• _Required work_:
Return exactly, and only, the lines from the line containing "Answer: workfunction 4.07 eV" through the final line of the records below, both included.

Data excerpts
· · ·

Simulation summary

Q: What does DFT-r2SCAN give for the (123) surface of Mg8PdPt2 (Immm)?
A: The workfunction is 3.94 eV.

Q: What does DFT-r2SCAN give for a La3InTe2(010) slab (No. 71)?
A: The workfunction is 3.26 eV.

Task: estimate the r2SCAN+rVV10 result for a UB4(201) slab (No. 127).
Answer: workfunction 3.56 eV
When UB4 (P4/mbm) is measured, the work function is 3.4 eV (thermionic emission).

Q: What does DFT-r2SCAN give for an Er2Rh3Ga5(130) slab (No. 72)?
A: The workfunction is 3.97 eV.

Task: estimate the DFT-PBEsol result for a Sc2MgO(10-17) slab (No. 166).
Answer: workfunction 3.22 eV

Task: estimate the DFT-r2SCAN result for a Zr2TcCo(211) slab (No. 225).
Answer: workfunction 3.53 eV

Task: estimate the DFT-r2SCAN result for a Sc4N(021) slab (No. 15).
Answer: workfunction 3.31 eV

Task: estimate the DFT-r2SCAN result for a NbPt2(015) slab (No. 71).
Answer: workfunction 4.89 eV

Q: What does DFT-r2SCAN give for a ScZrSn(0001) slab (No. 194)?
A: The workfunction is 3.36 eV.

Q: What does DFT-r2SCAN give for the (110) surface of HfGe (Immm)?
A: The workfunction is 4.81 eV.

Q: What does DFT-r2SCAN give for a SrTh3N4(0001) slab (No. 194)?
A: The workfunction is 3.04 eV.

Q: What does r2SCAN+rVV10 give for a Sc3AlSi2(001) slab (No. 71)?
A: The workfunction is 2.92 eV.

Q: What does r2SCAN+rVV10 give for a LaPdBi2(113) slab (No. 129)?
A: The workfunction is 3.90 eV.

Q: What does DFT-r2SCAN give for a K2AuHg(20-1) slab (No. 11)?
A: The workfunction is 2.10 eV.

Q: What does DFT-r2SCAN give for a MgHf3(111) slab (No. 221)?
A: The workfunction is 4.24 eV.

Q: What does DFT-r2SCAN give for a LiSr8(100) slab (No. 139)?
A: The workfunction is 2.56 eV.

Task: estimate the r2SCAN+rVV10 result for a Nd3Pt2(11-20) slab (No. 148).
Answer: workfunction 2.86 eV

Q: What does DFT-r2SCAN give for a Rh3Sn2(11-22) slab (No. 164)?
A: The workfunction is 4.49 eV.

Task: estimate the r2SCAN+rVV10 result for a RaMo3Te3(10-10) slab (No. 176).
Answer: workfunction 2.67 eV

Q: What does DFT-r2SCAN give for the (30-31) surface of ScNi5 (P6/mmm)?
A: The workfunction is 4.18 eV.

Task: estimate the DFT-r2SCAN result for a hexagonal Fe3Sn(21-30) slab.
Answer: workfunction 4.27 eV

Task: estimate the DFT-r2SCAN result for a Ta2NbRu(331) slab (No. 225).
Answer: workfunction 4.07 eV

Q: What does DFT-r2SCAN give for a Zr2Ni2Ag(211) slab (No. 127) (nonmagnetic calculation)?
A: The workfunction is 3.81 eV.

Q: What does DFT-r2SCAN give for the (100) surface of Nb3Bi (Pm-3n)?
A: The workfunction is 3.76 eV.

· · ·

• _Task solution_:
Answer: workfunction 4.07 eV

Q: What does DFT-r2SCAN give for a Zr2Ni2Ag(211) slab (No. 127) (nonmagnetic calculation)?
A: The workfunction is 3.81 eV.

Q: What does DFT-r2SCAN give for the (100) surface of Nb3Bi (Pm-3n)?
A: The workfunction is 3.76 eV.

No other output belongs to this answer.